_TRY IT:_ Copy every line below precisely, leaving nothing out.

DATA PROVIDED: Begin

# Neural-network predictions for known or invented materials (not first-principles results)

Sr0.5Pb0.5Ti0.75Ge0.25O3/LaScO3 heterojunction grown on LaScO3(001) by an ML model of a dielectric-dependent hybrid with spin–orbit coupling (remark: this method failed a lab check) -> valence band lineup (Sr0.5Pb0.5Ti0.75Ge0.25O3 measured from LaScO3) 0.9 eV
rhombohedral PtP2S6 (#146) by ML-r2SCAN and r2SCAN+rVV10 -> high-frequency dielectric constant 9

DATA PROVIDED: End

_YOUR RESPONSE:_
# Neural-network predictions for known or invented materials (not first-principles results)

Sr0.5Pb0.5Ti0.75Ge0.25O3/LaScO3 heterojunction grown on LaScO3(001) by an ML model of a dielectric-dependent hybrid with spin–orbit coupling (remark: this method failed a lab check) -> valence band lineup (Sr0.5Pb0.5Ti0.75Ge0.25O3 measured from LaScO3) 0.9 eV
rhombohedral PtP2S6 (#146) by ML-r2SCAN and r2SCAN+rVV10 -> high-frequency dielectric constant 9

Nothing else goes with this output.